◆ How to complete this task
Each line below that contains the word "direct" must be copied.
=== Section Start ===
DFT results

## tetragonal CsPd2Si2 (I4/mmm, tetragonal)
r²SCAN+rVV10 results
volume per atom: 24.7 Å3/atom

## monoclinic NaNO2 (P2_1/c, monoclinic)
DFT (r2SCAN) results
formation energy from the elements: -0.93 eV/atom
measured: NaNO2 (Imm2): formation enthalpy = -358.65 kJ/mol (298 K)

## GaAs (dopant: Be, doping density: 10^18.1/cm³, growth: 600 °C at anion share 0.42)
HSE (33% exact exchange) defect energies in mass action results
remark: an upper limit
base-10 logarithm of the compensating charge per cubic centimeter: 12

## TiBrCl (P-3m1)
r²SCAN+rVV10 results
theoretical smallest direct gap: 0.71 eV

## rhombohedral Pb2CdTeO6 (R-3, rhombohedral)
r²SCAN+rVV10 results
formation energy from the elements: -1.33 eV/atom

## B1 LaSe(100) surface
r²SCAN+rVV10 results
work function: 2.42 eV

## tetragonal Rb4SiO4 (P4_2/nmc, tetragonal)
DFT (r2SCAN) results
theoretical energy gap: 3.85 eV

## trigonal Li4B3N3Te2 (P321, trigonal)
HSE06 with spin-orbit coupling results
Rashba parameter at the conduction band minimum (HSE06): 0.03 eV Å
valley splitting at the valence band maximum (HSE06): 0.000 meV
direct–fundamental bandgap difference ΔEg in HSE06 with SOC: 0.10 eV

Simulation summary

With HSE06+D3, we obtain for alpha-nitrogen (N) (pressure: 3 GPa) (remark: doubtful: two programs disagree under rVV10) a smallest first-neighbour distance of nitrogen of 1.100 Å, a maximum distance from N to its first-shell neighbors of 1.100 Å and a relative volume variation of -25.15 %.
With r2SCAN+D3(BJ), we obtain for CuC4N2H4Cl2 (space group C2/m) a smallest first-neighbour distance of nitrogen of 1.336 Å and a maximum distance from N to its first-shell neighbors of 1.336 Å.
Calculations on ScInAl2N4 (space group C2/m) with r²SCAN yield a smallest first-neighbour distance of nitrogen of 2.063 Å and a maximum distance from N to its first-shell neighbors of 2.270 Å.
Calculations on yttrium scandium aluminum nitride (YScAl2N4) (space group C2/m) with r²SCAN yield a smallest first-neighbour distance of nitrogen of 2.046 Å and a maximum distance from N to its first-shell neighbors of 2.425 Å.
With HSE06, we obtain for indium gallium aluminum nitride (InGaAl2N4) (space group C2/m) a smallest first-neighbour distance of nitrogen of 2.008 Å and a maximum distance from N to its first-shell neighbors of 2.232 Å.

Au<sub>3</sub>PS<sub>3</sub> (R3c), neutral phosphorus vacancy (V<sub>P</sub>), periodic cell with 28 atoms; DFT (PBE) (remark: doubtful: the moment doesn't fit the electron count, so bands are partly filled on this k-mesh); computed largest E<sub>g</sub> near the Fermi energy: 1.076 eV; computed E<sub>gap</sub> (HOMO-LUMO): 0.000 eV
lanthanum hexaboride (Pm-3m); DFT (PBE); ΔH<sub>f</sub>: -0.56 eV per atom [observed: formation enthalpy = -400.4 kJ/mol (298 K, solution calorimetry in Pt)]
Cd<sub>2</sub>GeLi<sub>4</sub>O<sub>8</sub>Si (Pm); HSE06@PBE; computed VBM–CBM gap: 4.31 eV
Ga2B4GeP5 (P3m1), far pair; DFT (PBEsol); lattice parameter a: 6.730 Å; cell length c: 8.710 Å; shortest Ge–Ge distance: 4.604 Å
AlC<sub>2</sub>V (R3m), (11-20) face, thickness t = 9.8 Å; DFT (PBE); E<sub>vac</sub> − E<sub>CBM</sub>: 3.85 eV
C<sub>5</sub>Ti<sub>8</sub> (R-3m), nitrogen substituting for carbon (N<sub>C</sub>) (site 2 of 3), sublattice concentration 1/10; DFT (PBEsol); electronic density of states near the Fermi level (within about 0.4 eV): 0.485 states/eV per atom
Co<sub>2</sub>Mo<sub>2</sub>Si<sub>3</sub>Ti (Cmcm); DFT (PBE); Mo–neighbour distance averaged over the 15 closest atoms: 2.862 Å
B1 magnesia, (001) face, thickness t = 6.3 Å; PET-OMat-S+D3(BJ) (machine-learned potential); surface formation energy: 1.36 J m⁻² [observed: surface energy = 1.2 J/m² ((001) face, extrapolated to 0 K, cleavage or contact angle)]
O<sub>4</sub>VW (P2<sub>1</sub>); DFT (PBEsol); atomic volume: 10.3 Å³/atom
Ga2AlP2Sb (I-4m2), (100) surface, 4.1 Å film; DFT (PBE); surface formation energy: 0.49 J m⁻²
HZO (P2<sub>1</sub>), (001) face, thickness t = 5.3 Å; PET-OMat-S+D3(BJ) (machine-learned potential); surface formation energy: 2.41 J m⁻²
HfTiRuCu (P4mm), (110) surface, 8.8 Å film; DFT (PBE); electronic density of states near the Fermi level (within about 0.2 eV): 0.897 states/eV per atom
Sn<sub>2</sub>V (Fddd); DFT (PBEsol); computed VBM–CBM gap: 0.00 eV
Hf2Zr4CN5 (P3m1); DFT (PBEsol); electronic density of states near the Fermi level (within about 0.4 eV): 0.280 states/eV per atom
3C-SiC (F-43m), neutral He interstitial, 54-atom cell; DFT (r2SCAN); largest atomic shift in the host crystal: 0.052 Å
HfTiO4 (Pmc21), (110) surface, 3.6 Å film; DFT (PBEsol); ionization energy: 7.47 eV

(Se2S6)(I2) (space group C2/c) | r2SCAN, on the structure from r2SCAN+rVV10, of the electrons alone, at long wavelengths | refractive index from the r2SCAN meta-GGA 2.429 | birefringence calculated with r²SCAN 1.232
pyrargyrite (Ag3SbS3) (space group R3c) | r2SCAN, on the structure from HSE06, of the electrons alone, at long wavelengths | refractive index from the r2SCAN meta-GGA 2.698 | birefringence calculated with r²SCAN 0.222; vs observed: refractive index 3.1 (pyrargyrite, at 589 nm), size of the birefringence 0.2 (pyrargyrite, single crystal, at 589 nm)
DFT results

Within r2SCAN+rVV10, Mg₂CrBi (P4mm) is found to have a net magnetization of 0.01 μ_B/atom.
=== Section End ===
◆ The completed task
theoretical smallest direct gap: 0.71 eV
direct–fundamental bandgap difference ΔEg in HSE06 with SOC: 0.10 eV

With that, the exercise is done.